Your objective – Write out exactly the lines from the first line of the records below through the line that contains "Ni5HfO4(BO3)2 [Pnma] was", and stop there.

Stored data –
Computed values

The (20-5) surface plane of monoclinic Cu3NaSb2 [C2/m] was studied in r²SCAN, where its work function Φ equals 3.82 eV.
cubic RhAsS [P2_13] was studied in r²SCAN+rVV10, where its theoretical density equals 7.18 g/cm^3 and its atomization energy per atom equals 4.75 eV atom⁻¹. When RhAsS (pyrite-type derivative) is measured, the density is 7.22 g/cm³ (298 K, X-ray density).
monoclinic Pb3SiO5 [P2_1] was studied in the study of doping limits (r²SCAN, against HSE06's band edges), where its E_CBM − E_pin for n-type doping equals 0.31 eV.
Within r²SCAN, orthorhombic Ga3Ca2 [Cmcm] is found to have a shear modulus of elasticity of 27 GPa and an elastic modulus (E) of 67 GPa.
Ni5HfO4(BO3)2 [Pnma] was studied in r²SCAN+U, where its theoretical density equals 6.17 g/cm^3 and its energy relative to the most stable decomposition products equals -2 meV per atom.
Within r²SCAN+U, monoclinic MnNi3Na6Sb2O12 [P2] (remark: the magnetic order is undecided) is found to have a maximum atomic magnetic moment μ_max of 4.25 μ_B, a magnetic polarization J of 0.13 T and a ferromagnetic stabilization energy relative to the lowest competing magnetic order of -1 meV per magnetic atom.
monoclinic Nb4Ti3Ba2O18 [P2_1/c] was studied in r²SCAN+U, where its total magnetic moment per atom equals 0.00 Bohr magnetons per atom.
Within an optimally tuned hybrid (PBE-based), tetragonal MgAg2GeTe4 [I-4] is found to have a tuned percentage of short-range HF exchange of 32.1 % and a spread of the WF selected for tuning of 3.21 Å².
LiTiO(AsO4) [Pnma] was studied in r²SCAN+rVV10, where its volume equals 11.4 Å^3/atom.
triclinic CoW7P16O56 [P-1] was studied in r²SCAN+U, where its shear modulus of elasticity equals 45 GPa and its elastic modulus (E) equals 108 GPa.
Within HSE06, LaB3O6 [C2/c] is found to have a theoretical direct band gap of 7.46 eV and a bandgap calculated with spin–orbit coupling (SOC) of 7.46 eV.
Within r²SCAN, orthorhombic LaRbSiS4 [Pnma] is found to have a volume of 27.2 Å^3/atom.
monoclinic Ta11Ca8AsO38 [P2] was studied in r²SCANh, where its total magnetic moment per atom equals 0.00 Bohr magnetons per atom.
The (001) surface plane of orthorhombic AgTlS [Pnma] was studied in the study of adsorption in HSE06+D4 (starting from r²SCAN's structures), where its oxygen adsorption energy E_ads at the HSE06-D4 level equals 2.05 eV, its sulfur adsorption energy E_ads at the HSE06-D4 level equals 0.57 eV and its difference in adsorption energies ΔE_ads(O) − ΔE_ads(S) from D4-corrected HSE06 equals 1.484 eV.
Gd3Ga2 [P4/mbm] was studied in r²SCAN (remark: the magnetic order is undecided), where its total magnetic moment per atom equals 0.00 Bohr magnetons per atom.
The (11-20) surface plane of hexagonal Sn3La5C [P6_3/mcm] was studied in r²SCAN, where its surface energy σ equals 0.87 J m⁻².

DFT results

We ran DFT-r2SCAN on AgBaLaTeO₆ in F4̄3m, no. 216 and found that its formation energy is -2.01 eV/atom.
We ran DFT-PBE on SnGeO$_4$ in Imm2 and found that its formation energy is -1.55 eV/atom.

Written solution –
Computed values

The (20-5) surface plane of monoclinic Cu3NaSb2 [C2/m] was studied in r²SCAN, where its work function Φ equals 3.82 eV.
cubic RhAsS [P2_13] was studied in r²SCAN+rVV10, where its theoretical density equals 7.18 g/cm^3 and its atomization energy per atom equals 4.75 eV atom⁻¹. When RhAsS (pyrite-type derivative) is measured, the density is 7.22 g/cm³ (298 K, X-ray density).
monoclinic Pb3SiO5 [P2_1] was studied in the study of doping limits (r²SCAN, against HSE06's band edges), where its E_CBM − E_pin for n-type doping equals 0.31 eV.
Within r²SCAN, orthorhombic Ga3Ca2 [Cmcm] is found to have a shear modulus of elasticity of 27 GPa and an elastic modulus (E) of 67 GPa.
Ni5HfO4(BO3)2 [Pnma] was studied in r²SCAN+U, where its theoretical density equals 6.17 g/cm^3 and its energy relative to the most stable decomposition products equals -2 meV per atom.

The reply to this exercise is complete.